_PROBLEM_:
Exactly the lines below from the one with "40.7Ta₂O₅–36.3Y₂O₃–23HfO₂ glass (mol%)" up to and including the one with "C12H12N2O5S [P-1] (at" make up the answer, with nothing else added.

_INPUT RECORDS_:
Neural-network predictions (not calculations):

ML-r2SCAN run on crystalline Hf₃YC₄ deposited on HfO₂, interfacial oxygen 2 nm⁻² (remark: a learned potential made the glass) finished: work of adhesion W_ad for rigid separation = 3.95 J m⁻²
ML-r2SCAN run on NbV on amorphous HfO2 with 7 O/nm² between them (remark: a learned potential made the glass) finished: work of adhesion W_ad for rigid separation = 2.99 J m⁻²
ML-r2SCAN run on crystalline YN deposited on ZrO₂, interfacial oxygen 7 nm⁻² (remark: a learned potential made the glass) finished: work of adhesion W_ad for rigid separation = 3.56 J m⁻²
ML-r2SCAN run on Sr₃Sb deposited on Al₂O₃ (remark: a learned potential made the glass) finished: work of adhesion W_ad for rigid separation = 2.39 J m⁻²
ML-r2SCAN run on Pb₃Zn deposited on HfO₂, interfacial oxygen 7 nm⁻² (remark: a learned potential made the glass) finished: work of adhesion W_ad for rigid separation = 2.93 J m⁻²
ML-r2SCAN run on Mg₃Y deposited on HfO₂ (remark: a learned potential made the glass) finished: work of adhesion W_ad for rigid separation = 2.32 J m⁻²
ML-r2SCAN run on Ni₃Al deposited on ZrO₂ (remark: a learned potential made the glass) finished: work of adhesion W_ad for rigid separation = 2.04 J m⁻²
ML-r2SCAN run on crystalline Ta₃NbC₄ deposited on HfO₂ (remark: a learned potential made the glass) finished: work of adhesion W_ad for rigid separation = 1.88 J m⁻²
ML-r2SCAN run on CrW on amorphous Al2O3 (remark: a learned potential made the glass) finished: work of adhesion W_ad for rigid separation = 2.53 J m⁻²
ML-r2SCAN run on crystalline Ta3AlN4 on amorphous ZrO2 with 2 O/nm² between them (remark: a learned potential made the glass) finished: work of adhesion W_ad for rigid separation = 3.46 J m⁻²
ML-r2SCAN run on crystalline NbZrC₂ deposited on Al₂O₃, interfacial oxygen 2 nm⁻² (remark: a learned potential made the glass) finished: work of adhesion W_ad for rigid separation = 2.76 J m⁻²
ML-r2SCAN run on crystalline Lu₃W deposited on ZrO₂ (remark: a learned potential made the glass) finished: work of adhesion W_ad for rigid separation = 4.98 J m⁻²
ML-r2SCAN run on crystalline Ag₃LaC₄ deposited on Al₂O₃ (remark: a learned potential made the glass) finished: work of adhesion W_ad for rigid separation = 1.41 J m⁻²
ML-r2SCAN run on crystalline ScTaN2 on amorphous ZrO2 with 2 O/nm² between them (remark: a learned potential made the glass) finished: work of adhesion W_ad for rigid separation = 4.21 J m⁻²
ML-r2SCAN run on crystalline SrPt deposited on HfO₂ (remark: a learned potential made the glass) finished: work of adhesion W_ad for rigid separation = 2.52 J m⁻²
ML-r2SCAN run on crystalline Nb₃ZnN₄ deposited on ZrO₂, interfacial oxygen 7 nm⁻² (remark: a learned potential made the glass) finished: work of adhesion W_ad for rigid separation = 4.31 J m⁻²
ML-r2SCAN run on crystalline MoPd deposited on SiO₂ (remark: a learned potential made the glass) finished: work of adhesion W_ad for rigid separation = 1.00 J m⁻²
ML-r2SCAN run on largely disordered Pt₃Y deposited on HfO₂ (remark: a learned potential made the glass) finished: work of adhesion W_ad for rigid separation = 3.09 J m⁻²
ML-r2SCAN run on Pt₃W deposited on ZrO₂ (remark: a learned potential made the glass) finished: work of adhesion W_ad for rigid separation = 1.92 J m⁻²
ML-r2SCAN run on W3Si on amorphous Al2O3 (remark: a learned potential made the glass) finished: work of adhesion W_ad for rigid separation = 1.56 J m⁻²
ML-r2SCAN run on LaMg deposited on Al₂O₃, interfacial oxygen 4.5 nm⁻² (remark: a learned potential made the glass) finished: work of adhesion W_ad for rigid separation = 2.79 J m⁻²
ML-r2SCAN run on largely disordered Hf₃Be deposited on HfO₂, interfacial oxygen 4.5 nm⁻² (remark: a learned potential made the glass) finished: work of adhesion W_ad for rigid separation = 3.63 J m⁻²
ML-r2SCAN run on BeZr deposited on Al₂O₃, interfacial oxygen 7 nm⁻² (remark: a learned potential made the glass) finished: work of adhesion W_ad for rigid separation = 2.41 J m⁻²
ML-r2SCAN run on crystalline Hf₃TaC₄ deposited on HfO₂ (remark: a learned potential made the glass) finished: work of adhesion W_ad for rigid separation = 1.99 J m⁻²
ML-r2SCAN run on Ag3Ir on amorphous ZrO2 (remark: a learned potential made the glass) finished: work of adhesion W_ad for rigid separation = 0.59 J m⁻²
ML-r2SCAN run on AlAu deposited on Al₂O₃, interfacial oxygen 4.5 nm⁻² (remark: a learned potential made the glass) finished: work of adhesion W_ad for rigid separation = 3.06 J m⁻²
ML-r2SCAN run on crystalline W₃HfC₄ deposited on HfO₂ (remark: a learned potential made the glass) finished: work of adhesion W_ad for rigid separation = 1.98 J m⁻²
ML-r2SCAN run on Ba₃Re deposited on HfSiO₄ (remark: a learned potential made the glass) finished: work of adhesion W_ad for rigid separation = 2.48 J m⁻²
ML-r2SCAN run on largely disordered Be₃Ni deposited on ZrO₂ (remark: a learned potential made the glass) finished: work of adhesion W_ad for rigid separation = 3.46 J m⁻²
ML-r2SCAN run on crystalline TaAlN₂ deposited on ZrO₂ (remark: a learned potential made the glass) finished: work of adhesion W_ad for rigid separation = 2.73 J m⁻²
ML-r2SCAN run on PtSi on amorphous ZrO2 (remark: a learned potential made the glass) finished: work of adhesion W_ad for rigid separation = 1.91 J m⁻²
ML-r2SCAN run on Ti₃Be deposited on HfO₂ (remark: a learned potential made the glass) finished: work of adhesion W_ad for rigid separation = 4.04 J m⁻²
---
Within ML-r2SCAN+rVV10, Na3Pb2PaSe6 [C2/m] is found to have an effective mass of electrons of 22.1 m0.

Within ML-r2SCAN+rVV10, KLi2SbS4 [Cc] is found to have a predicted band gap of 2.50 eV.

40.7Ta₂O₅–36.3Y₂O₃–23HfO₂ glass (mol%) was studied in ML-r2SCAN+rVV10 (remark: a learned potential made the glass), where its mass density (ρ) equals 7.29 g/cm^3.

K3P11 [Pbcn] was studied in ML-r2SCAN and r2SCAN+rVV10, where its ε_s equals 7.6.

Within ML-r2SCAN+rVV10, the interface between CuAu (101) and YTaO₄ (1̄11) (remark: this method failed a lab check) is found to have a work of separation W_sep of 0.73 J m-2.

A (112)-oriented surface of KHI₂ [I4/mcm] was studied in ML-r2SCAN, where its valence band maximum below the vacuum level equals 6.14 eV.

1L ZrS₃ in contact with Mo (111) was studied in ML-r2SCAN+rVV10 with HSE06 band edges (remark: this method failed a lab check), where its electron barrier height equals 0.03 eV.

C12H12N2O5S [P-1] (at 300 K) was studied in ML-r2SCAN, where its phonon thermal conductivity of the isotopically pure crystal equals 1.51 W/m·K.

_COMPLETED TASK_:
40.7Ta₂O₅–36.3Y₂O₃–23HfO₂ glass (mol%) was studied in ML-r2SCAN+rVV10 (remark: a learned potential made the glass), where its mass density (ρ) equals 7.29 g/cm^3.

K3P11 [Pbcn] was studied in ML-r2SCAN and r2SCAN+rVV10, where its ε_s equals 7.6.

Within ML-r2SCAN+rVV10, the interface between CuAu (101) and YTaO₄ (1̄11) (remark: this method failed a lab check) is found to have a work of separation W_sep of 0.73 J m-2.

A (112)-oriented surface of KHI₂ [I4/mcm] was studied in ML-r2SCAN, where its valence band maximum below the vacuum level equals 6.14 eV.

1L ZrS₃ in contact with Mo (111) was studied in ML-r2SCAN+rVV10 with HSE06 band edges (remark: this method failed a lab check), where its electron barrier height equals 0.03 eV.

C12H12N2O5S [P-1] (at 300 K) was studied in ML-r2SCAN, where its phonon thermal conductivity of the isotopically pure crystal equals 1.51 W/m·K.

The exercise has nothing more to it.